### What you will do
Locate each line of the material that contains "trace", then return it.

### Working data
=== Section Start ===

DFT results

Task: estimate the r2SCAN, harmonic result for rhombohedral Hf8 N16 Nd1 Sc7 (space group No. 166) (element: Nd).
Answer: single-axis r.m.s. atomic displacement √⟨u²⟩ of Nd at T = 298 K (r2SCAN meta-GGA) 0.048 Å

=== Section End ===
=== Section Start ===

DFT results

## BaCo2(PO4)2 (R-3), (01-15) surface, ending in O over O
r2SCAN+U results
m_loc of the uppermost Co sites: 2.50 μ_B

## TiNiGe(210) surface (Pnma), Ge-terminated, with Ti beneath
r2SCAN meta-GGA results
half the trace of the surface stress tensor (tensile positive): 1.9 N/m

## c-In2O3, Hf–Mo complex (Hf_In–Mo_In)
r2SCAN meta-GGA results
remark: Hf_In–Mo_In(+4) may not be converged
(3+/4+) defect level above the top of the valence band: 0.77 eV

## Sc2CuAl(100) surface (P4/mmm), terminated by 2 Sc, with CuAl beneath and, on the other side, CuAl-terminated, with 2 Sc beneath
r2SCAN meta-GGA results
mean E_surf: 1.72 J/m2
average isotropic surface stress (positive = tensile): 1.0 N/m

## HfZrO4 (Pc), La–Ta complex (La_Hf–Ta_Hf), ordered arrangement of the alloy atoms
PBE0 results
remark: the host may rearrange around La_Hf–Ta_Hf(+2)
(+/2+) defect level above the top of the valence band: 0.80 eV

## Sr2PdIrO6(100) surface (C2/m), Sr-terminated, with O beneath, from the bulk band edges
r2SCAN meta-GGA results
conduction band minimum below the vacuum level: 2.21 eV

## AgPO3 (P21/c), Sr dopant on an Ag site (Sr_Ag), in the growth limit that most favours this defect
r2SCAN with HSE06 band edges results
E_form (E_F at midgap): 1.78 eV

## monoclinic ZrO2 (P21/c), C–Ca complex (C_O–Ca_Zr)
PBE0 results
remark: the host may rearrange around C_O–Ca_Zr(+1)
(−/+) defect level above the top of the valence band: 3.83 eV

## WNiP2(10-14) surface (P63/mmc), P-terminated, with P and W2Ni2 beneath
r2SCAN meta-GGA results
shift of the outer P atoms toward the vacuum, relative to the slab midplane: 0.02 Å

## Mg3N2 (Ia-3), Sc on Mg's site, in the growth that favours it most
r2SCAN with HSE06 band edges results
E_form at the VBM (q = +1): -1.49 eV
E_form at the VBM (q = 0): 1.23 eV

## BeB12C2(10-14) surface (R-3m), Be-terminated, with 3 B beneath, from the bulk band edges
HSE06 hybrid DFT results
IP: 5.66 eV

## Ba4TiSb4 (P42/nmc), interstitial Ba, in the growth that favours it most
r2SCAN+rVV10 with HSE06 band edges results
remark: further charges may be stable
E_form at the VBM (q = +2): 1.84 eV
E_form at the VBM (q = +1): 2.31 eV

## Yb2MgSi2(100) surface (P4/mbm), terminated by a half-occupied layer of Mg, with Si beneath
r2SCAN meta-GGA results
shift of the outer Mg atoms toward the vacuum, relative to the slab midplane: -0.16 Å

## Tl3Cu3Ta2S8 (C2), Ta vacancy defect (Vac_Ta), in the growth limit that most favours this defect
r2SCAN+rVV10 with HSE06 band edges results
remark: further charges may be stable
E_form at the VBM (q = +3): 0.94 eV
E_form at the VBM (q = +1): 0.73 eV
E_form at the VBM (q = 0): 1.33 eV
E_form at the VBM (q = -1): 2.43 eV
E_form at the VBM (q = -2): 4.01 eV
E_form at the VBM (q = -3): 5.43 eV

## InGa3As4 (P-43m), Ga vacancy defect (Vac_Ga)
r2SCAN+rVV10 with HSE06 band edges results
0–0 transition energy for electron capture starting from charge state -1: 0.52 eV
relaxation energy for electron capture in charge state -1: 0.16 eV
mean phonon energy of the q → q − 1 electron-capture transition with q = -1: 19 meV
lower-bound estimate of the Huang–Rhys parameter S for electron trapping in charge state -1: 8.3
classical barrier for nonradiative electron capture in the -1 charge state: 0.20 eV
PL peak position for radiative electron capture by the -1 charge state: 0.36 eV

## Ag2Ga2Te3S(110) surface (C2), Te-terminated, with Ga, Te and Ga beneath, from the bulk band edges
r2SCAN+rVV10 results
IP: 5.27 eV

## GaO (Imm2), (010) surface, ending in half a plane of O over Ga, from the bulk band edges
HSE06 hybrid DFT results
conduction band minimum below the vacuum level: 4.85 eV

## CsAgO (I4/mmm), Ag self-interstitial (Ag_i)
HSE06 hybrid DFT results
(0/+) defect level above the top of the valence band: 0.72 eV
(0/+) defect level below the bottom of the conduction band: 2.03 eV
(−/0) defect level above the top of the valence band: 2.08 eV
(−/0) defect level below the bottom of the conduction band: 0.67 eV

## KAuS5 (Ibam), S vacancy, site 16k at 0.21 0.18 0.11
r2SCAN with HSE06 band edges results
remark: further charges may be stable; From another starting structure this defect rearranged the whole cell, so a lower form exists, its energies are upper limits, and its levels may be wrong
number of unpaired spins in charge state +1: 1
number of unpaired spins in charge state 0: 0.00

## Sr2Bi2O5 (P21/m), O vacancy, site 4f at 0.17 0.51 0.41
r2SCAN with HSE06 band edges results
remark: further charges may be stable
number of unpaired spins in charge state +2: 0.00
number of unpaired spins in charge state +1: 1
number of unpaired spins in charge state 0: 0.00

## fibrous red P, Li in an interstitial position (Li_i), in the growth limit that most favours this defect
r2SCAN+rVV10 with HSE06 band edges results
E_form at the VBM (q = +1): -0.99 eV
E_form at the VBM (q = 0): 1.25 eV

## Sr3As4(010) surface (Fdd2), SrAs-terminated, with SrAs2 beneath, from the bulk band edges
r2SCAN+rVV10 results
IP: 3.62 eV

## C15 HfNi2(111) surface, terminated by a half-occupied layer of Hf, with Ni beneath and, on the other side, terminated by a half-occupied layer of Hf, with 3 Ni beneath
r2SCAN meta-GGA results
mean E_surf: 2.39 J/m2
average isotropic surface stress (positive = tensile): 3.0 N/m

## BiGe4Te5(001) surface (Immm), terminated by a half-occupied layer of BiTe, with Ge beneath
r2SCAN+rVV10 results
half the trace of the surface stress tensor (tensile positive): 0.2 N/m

=== Section End ===

### Reply
half the trace of the surface stress tensor (tensile positive): 1.9 N/m
half the trace of the surface stress tensor (tensile positive): 0.2 N/m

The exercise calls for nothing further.